_Instructions to follow:_
Restate verbatim the span of lines below between the line with "CoPt₈ (100) surface" and the line with "Zn₂Sn₂As₃Sb in P1", including those two lines, and only that span.

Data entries
◇ ◇ ◇ ◇ ◇ ◇ ◇
Computed values

BaLaAuTe₃ in P2₁/m, neutral Vac_Ba defect, 24-atom host supercell, chemical potentials taken from the elemental phases by r²SCAN (remark: doubtful: it includes the strain energy of another functional's geometry) => ΔEf 5.2 eV
BeZnTe2 in Cm, (010) surface, 6.2 Å film by r²SCAN => ionization potential 5.6 eV
Ca₄Mg (110) surface in I4/m, 6.8-Å-thick slab by rev-vdW-DF2 => work function Φ 3.1 eV
V₂Mo₅ (001) surface in C2/m, 6.8-Å-thick slab by HSE (remark: doubtful: it includes the strain energy of another functional's geometry) => surface energy σ 3.6 J/m^2
CoPt₈ (100) surface in I4/mmm, 8.2-Å-thick slab by vdW-DF2 => magnetic moment per atom 0.4 μB per atom
Na2AgAuTe2 in P-6m2, (11-20) surface, 9.3 Å film by HSE => electron affinity (EA) 3.0 eV
Ba2Sc2O5 in P4/mmm, Sr substituting for Sc, 1 in 8 by GGA-PBEsol => total spin moment per cell 0.993 Bohr magnetons, maximum atom-resolved spin moment 0.156 Bohr magnetons
Ir₂MnTe₆, (010)-oriented film, about 8 Å thick, orientation given in the ordered crystal's axes, with rhodium in place of the outermost iridium by HSE => DOS within ~0.2 eV of EF 0.357 states/eV per atom, near-EF spin polarization -2.07 %, maximum atom-resolved spin moment 4.052 Bohr magnetons
β-Hg in I4/mmm by GGA-PBEsol => lattice parameter along the a axis 3.734 Å, c lattice constant 3.426 Å; vs measured: a = 3.995, c = 2.825 Å (β (body-centered tetragonal), phase formed below 79 K)
V2Mo in I4/mmm, (110) surface, 12.8 Å film by r²SCAN => work function Φ 4.8 eV
Zn₂Sn₂As₃Sb in P1 by r²SCAN => volume per atom 27 Å³/atom
ScCoZn in P31m, neutral Hᵢ defect, 27-atom simulation cell by r²SCAN => DOS within ~0.4 eV of EF 0.719 states/eV per atom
◇ ◇ ◇ ◇ ◇ ◇ ◇
_Written answer:_
CoPt₈ (100) surface in I4/mmm, 8.2-Å-thick slab by vdW-DF2 => magnetic moment per atom 0.4 μB per atom
Na2AgAuTe2 in P-6m2, (11-20) surface, 9.3 Å film by HSE => electron affinity (EA) 3.0 eV
Ba2Sc2O5 in P4/mmm, Sr substituting for Sc, 1 in 8 by GGA-PBEsol => total spin moment per cell 0.993 Bohr magnetons, maximum atom-resolved spin moment 0.156 Bohr magnetons
Ir₂MnTe₆, (010)-oriented film, about 8 Å thick, orientation given in the ordered crystal's axes, with rhodium in place of the outermost iridium by HSE => DOS within ~0.2 eV of EF 0.357 states/eV per atom, near-EF spin polarization -2.07 %, maximum atom-resolved spin moment 4.052 Bohr magnetons
β-Hg in I4/mmm by GGA-PBEsol => lattice parameter along the a axis 3.734 Å, c lattice constant 3.426 Å; vs measured: a = 3.995, c = 2.825 Å (β (body-centered tetragonal), phase formed below 79 K)
V2Mo in I4/mmm, (110) surface, 12.8 Å film by r²SCAN => work function Φ 4.8 eV
Zn₂Sn₂As₃Sb in P1 by r²SCAN => volume per atom 27 Å³/atom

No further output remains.